*Task prompt*. Check each line of the data for "monoclinic" and select those that have it.

---

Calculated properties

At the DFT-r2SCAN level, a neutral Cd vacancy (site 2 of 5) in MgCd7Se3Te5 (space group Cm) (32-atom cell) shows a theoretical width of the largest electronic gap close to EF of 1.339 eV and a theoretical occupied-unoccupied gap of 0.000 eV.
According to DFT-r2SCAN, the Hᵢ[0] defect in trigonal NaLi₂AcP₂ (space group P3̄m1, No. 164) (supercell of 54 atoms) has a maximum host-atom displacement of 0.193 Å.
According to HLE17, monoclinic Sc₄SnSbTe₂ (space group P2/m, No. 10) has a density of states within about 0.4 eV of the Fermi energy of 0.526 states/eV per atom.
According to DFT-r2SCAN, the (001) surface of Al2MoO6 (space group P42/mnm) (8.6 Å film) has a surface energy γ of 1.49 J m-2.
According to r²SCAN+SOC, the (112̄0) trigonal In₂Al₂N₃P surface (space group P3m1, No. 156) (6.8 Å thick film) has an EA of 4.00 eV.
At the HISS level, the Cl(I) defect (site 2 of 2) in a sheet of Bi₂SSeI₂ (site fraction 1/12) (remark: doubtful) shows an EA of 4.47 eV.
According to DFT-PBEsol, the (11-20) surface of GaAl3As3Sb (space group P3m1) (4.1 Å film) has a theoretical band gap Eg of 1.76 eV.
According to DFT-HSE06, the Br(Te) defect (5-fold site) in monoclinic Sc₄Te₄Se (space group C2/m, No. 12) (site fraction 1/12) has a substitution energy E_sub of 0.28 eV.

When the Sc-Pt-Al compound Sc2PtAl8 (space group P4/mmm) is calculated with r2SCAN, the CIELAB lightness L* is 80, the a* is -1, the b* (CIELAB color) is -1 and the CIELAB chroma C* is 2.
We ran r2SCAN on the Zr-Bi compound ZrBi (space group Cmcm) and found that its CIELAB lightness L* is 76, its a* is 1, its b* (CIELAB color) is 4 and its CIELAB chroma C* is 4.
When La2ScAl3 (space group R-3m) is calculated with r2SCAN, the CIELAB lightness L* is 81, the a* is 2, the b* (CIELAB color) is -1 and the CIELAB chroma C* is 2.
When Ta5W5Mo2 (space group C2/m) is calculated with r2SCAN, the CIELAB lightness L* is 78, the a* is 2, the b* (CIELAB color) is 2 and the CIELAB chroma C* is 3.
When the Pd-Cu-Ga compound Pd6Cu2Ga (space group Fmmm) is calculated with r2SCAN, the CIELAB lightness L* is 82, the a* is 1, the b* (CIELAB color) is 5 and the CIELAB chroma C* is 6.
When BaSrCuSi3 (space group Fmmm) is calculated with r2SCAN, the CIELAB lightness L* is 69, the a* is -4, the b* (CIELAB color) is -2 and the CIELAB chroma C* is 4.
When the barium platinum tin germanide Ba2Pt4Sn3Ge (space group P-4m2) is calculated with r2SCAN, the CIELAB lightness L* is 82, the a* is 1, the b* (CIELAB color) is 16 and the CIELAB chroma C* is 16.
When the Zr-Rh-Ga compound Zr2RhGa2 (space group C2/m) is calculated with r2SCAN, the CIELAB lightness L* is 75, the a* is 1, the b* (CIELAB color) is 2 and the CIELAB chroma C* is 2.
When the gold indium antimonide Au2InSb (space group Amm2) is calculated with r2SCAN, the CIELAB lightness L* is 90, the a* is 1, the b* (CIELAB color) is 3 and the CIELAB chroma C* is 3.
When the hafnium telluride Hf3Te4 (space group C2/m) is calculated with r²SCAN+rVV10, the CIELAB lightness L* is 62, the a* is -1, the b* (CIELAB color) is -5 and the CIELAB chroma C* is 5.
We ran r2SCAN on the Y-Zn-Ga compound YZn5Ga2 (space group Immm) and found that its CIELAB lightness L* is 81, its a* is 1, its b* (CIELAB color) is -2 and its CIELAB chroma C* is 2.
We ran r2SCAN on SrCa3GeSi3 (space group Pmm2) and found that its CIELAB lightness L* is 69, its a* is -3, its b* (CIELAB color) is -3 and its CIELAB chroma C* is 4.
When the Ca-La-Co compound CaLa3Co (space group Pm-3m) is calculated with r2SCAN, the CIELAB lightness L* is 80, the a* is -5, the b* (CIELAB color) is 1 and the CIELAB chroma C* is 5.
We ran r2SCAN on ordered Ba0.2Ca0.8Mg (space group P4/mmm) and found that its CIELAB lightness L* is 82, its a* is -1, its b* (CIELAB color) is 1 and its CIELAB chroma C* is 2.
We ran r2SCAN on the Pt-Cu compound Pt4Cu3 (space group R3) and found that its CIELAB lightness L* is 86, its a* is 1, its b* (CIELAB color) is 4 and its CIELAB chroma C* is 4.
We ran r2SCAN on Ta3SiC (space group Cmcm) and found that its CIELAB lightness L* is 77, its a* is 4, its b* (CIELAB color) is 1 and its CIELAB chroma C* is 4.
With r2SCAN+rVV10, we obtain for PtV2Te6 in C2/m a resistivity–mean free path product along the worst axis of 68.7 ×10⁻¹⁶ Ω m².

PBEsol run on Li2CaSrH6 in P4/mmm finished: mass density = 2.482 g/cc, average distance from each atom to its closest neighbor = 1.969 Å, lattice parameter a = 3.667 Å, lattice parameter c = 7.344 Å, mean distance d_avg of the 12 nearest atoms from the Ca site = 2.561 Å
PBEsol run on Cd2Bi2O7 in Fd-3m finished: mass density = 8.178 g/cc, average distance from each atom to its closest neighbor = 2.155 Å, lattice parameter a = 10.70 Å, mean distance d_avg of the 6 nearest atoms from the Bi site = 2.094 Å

---

*Expected answer*.
According to HLE17, monoclinic Sc₄SnSbTe₂ (space group P2/m, No. 10) has a density of states within about 0.4 eV of the Fermi energy of 0.526 states/eV per atom.
According to DFT-HSE06, the Br(Te) defect (5-fold site) in monoclinic Sc₄Te₄Se (space group C2/m, No. 12) (site fraction 1/12) has a substitution energy E_sub of 0.28 eV.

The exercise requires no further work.